Assignment: Locate each line in the records containing "MACE". Copy it.

Dataset entries:
Ga2Al2BP5 (R3m), +0.5% biaxial strain in the (10-10) plane | PET-OMat-S+D3(BJ) (machine-learned potential) | strain energy: 0.548 meV atom⁻¹ | avg. in-plane stress (+ = tension): 0.968 GPa
Al2AsSb (P3m1), +1% biaxial strain in the (0001) plane, other dimensions held | r²SCAN+rVV10 | strain energy: 2.502 meV atom⁻¹ | avg. in-plane stress (+ = tension): 1.536 GPa
AlAsIn2Sb2 (P3m1, #156), +2% biaxial strain in the (0001) plane, other dimensions held | DFT (PBEsol) | strain energy: 8.540 meV atom⁻¹ | avg. in-plane stress (+ = tension): 2.142 GPa
rutile tin dioxide, +1.2% uniaxial strain along [001] | mBEEF | strain energy: 1.566 meV atom⁻¹ | uniaxial tensile stress (negative in compression): 4.437 GPa
InGa2BP4 (R3m), +1% biaxial strain in the (0001) plane, other dimensions held | r2SCAN meta-GGA | strain energy: 2.432 meV atom⁻¹ | avg. in-plane stress (+ = tension): 1.963 GPa
CdMg2Se2Te (Cmc21, #36), -3% uniaxial strain along [100] | r2SCAN meta-GGA | strain energy: 3.768 meV atom⁻¹ | uniaxial tensile stress (negative in compression): -1.395 GPa
HgMgSe2 (Pmc21, #26), +1.2% biaxial strain in the (001) plane | DFT (PBEsol) | strain energy: 1.881 meV atom⁻¹ | avg. in-plane stress (+ = tension): 0.909 GPa
S2TeZn3 (I-4m2, #119), +2.4% biaxial strain in the (001) plane | Stillinger-Weber (force field) | strain energy: 10.56 meV atom⁻¹ | avg. in-plane stress (+ = tension): 2.989 GPa
AlGa3N4 (P-43m, #215), +2.4% biaxial strain in the (001) plane, other dimensions held | GFN1-xTB (tight binding) | strain energy: 9.487 meV atom⁻¹ | avg. in-plane stress (+ = tension): 4.686 GPa
Br6CdLi2Sn (R3, #146), -1.5% biaxial strain in the (10-10) plane | rev-vdW-DF2 | strain energy: 1.414 meV atom⁻¹ | avg. in-plane stress (+ = tension): -0.548 GPa
altaite (lead telluride), +2.25% uniaxial strain along [110] | r²SCAN+SOC | strain energy: 2.465 meV atom⁻¹ | uniaxial tensile stress (negative in compression): 0.986 GPa
Hf3Nb5Ru4 (I4/mmm, #139), +2% uniaxial strain along [001] | DFT (PBEsol) (remark: doubtful) | strain energy: 2.793 meV atom⁻¹
Ag3RbTe2 (P-3m1, #164), +0.8% biaxial strain in the (0001) plane | r2SCAN meta-GGA | strain energy: 0.336 meV atom⁻¹ | avg. in-plane stress (+ = tension): 0.180 GPa
CNH6F (R3m, #160), +0.5% biaxial strain in the (0001) plane | rVV10 | strain energy: 0.053 meV atom⁻¹ | avg. in-plane stress (+ = tension): 0.205 GPa
double perovskite strontium aluminum tantalate, -1.2% uniaxial strain along [001] | PET-OMat-S (machine-learned potential) | strain energy: 1.306 meV atom⁻¹ | uniaxial tensile stress (negative in compression): -2.906 GPa
sphalerite (zinc sulfide), +1% uniaxial strain along [110] | PET-MAD-S 1.6 (machine-learned potential) | strain energy: 0.447 meV atom⁻¹ | uniaxial tensile stress (negative in compression): 0.826 GPa
AgCu4Li5 (Cmmm, #65), -0.75% uniaxial strain along [100] | MACE-MPA-0 (machine-learned potential) | strain energy: 0.093 meV atom⁻¹ | uniaxial tensile stress (negative in compression): -0.274 GPa
BaMgOPo (P63mc, #186), +3% biaxial strain in the (0001) plane | r²SCAN+D4 | strain energy: 13.43 meV atom⁻¹ | avg. in-plane stress (+ = tension): 2.431 GPa
AgO2Sr (P4/mmm, #123), +1.6% uniaxial strain along [001], other dimensions held | SevenNet-l3i5 (machine-learned potential) | strain energy: 1.478 meV atom⁻¹ | uniaxial tensile stress (negative in compression): 1.883 GPa
KInC2O6 (R-3), +1.6% biaxial strain in the (0001) plane | PET-MAD-S 1.6 (machine-learned potential) | strain energy: 2.348 meV atom⁻¹ | avg. in-plane stress (+ = tension): 1.779 GPa
Cs3CuRb2Sb2 (R-3m, #166), +3% shear strain between [0001] and [11-20] | r2SCAN meta-GGA | strain energy: 0.533 meV atom⁻¹ | shear stress: 0.130 GPa
rhombohedral bismuth selenide (R-3m, #166), -3% uniaxial strain along [0001] | PET-OMAD-S+D3(BJ) (machine-learned potential) | strain energy: 2.836 meV atom⁻¹ | uniaxial tensile stress (negative in compression): -0.982 GPa
Y2O2Te (I4/mmm), +1.6% uniaxial strain along [100] | SevenNet-l3i5 (machine-learned potential) | strain energy: 2.010 meV atom⁻¹ | uniaxial tensile stress (negative in compression): 2.050 GPa
Al (aluminum), -3.6% uniaxial strain along [111] | DFT (PBEsol) (remark: doubtful: the k-mesh, or the interpolation on it, may be too coarse) | strain energy: 10.20 meV atom⁻¹ | uniaxial tensile stress (negative in compression): -5.924 GPa
Cu4Ni2Sb3Sn3 (R32, #155), +2% biaxial strain in the (11-20) plane | DFT (PBEsol) (remark: doubtful) | strain energy: 6.483 meV atom⁻¹
Heusler Co2FeGe, -0.8% uniaxial strain along [111] | MACE-MPA-0 (machine-learned potential) | strain energy: 0.829 meV atom⁻¹ | uniaxial tensile stress (negative in compression): -2.851 GPa
BiCa (P63/mmc, #194), +1.6% biaxial strain in the (0001) plane, other dimensions held | r2SCAN meta-GGA (remark: doubtful) | strain energy: 4.816 meV atom⁻¹
BaCaO4Sr2 (Cmmm, #65), -2.4% biaxial strain in the (001) plane | PET-OMat-S (machine-learned potential) | strain energy: 11.48 meV atom⁻¹ | avg. in-plane stress (+ = tension): -4.374 GPa
AlIn3NSb3 (Amm2, #38), +1.5% shear strain between [010] and [001] | PET-OMAD-S (machine-learned potential) | strain energy: 0.346 meV atom⁻¹ | shear stress: 0.300 GPa
Ag2HfLiNaS4 (P-42m, #111), +2% biaxial strain in the (001) plane, other dimensions held | DFT (PBEsol) | strain energy: 5.135 meV atom⁻¹ | avg. in-plane stress (+ = tension): 1.631 GPa
Cd4SSe3 (R3m), +1% biaxial strain in the (0001) plane | Stillinger-Weber (force field) | strain energy: 1.972 meV atom⁻¹ | avg. in-plane stress (+ = tension): 1.157 GPa
HgInPTe (R3m, #160), -1.5% biaxial strain in the (10-10) plane | HSE06 hybrid DFT | strain energy: 4.155 meV atom⁻¹ | avg. in-plane stress (+ = tension): -1.495 GPa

Solution for this exercise:
AgCu4Li5 (Cmmm, #65), -0.75% uniaxial strain along [100] | MACE-MPA-0 (machine-learned potential) | strain energy: 0.093 meV atom⁻¹ | uniaxial tensile stress (negative in compression): -0.274 GPa
Heusler Co2FeGe, -0.8% uniaxial strain along [111] | MACE-MPA-0 (machine-learned potential) | strain energy: 0.829 meV atom⁻¹ | uniaxial tensile stress (negative in compression): -2.851 GPa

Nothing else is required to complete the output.